Activity => In the entries that follow, the lines from the one with "Ac2WO6; Aea2; Ac_W" through the one with "Fe3Rh2; R32; Fe_Rh" are the ones to write out, exactly and with both ends included. Nothing else should appear.

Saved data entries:
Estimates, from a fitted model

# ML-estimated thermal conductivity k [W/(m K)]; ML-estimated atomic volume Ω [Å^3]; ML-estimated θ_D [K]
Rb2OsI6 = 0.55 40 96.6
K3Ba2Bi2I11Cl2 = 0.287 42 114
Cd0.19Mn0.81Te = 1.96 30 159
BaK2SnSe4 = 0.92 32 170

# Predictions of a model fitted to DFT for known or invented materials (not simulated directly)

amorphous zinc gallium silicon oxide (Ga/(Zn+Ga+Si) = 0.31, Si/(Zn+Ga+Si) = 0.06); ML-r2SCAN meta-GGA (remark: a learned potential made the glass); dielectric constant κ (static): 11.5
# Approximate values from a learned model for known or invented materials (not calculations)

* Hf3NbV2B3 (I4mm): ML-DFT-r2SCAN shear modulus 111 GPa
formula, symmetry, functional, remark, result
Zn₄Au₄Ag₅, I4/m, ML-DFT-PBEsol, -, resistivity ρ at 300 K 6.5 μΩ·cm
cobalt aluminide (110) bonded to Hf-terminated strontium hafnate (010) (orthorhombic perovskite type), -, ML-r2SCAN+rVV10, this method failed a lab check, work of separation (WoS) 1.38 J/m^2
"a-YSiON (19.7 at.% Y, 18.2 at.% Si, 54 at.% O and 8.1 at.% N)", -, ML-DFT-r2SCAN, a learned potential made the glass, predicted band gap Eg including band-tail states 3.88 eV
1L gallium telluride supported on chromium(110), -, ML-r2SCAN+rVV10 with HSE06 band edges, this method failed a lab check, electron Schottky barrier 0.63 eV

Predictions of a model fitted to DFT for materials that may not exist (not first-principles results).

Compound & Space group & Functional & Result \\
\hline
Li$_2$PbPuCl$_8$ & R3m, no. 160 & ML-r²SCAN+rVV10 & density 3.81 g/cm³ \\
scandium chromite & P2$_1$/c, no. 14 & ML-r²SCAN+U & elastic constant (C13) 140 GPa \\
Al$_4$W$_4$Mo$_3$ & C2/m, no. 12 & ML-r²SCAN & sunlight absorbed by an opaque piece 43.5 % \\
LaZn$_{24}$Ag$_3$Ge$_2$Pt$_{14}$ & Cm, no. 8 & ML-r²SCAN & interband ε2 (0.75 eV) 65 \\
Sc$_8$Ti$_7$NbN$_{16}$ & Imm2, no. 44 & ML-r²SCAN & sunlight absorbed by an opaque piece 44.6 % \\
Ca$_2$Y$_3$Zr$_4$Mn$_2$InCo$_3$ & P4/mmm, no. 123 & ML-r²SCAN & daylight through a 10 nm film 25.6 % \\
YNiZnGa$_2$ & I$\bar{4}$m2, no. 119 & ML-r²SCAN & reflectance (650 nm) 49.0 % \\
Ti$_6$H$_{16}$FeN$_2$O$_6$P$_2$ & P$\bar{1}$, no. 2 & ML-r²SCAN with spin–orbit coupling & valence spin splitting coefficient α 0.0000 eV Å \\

...

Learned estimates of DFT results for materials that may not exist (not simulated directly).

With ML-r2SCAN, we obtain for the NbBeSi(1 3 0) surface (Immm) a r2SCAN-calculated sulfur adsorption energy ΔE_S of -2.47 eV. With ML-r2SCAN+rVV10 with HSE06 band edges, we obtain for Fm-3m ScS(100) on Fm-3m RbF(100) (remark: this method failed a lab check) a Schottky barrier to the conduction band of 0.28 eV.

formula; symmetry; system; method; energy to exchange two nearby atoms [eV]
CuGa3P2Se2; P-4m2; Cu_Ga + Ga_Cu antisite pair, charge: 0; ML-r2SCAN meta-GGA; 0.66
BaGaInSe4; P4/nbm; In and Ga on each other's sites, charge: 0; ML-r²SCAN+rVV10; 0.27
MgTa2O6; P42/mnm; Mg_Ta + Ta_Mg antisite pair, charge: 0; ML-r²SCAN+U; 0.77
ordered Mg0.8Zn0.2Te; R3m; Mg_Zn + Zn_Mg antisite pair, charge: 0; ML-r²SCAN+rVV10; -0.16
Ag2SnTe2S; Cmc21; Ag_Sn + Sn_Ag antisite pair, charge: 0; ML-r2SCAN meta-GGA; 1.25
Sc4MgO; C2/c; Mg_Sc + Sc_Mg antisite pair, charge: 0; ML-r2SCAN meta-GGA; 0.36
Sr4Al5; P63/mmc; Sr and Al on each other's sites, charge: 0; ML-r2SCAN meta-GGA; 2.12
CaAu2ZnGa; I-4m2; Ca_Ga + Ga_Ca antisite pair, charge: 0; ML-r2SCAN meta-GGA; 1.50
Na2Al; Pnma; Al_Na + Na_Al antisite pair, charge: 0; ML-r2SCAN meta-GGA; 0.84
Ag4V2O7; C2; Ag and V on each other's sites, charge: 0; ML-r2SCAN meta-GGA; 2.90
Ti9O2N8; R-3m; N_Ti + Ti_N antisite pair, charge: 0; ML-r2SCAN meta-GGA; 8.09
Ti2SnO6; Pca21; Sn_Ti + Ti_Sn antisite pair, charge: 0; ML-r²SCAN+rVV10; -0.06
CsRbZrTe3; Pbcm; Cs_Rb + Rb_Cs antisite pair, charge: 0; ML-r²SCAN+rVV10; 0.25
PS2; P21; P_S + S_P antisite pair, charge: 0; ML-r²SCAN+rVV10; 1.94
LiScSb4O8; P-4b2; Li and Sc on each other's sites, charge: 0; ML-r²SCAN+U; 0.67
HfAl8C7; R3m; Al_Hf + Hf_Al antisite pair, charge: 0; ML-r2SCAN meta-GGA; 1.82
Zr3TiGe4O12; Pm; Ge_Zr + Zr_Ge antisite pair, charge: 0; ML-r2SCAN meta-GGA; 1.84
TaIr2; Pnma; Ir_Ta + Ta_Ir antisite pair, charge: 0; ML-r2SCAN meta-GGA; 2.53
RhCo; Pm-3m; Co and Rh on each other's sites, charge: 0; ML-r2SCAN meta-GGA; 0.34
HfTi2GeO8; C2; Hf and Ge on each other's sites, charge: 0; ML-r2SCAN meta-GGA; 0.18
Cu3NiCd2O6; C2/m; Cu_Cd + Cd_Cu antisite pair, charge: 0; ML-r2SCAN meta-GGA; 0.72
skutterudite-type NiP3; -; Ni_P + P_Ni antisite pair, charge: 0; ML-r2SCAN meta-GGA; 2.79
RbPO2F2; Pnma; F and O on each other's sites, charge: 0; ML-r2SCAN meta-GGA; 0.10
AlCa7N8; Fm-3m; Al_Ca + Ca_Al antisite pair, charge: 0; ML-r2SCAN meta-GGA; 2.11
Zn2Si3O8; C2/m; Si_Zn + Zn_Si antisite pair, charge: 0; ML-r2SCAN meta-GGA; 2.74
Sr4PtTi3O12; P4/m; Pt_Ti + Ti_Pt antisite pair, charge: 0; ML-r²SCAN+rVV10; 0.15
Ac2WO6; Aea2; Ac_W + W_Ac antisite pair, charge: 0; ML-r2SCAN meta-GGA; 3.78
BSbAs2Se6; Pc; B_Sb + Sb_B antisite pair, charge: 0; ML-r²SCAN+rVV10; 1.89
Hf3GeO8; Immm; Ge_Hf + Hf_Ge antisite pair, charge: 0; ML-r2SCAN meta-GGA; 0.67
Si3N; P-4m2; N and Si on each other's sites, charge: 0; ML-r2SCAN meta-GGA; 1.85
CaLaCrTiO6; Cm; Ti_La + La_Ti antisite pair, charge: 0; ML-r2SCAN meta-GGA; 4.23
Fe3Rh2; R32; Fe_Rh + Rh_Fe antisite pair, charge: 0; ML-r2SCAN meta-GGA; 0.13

Response to the task =>
Ac2WO6; Aea2; Ac_W + W_Ac antisite pair, charge: 0; ML-r2SCAN meta-GGA; 3.78
BSbAs2Se6; Pc; B_Sb + Sb_B antisite pair, charge: 0; ML-r²SCAN+rVV10; 1.89
Hf3GeO8; Immm; Ge_Hf + Hf_Ge antisite pair, charge: 0; ML-r2SCAN meta-GGA; 0.67
Si3N; P-4m2; N and Si on each other's sites, charge: 0; ML-r2SCAN meta-GGA; 1.85
CaLaCrTiO6; Cm; Ti_La + La_Ti antisite pair, charge: 0; ML-r2SCAN meta-GGA; 4.23
Fe3Rh2; R32; Fe_Rh + Rh_Fe antisite pair, charge: 0; ML-r2SCAN meta-GGA; 0.13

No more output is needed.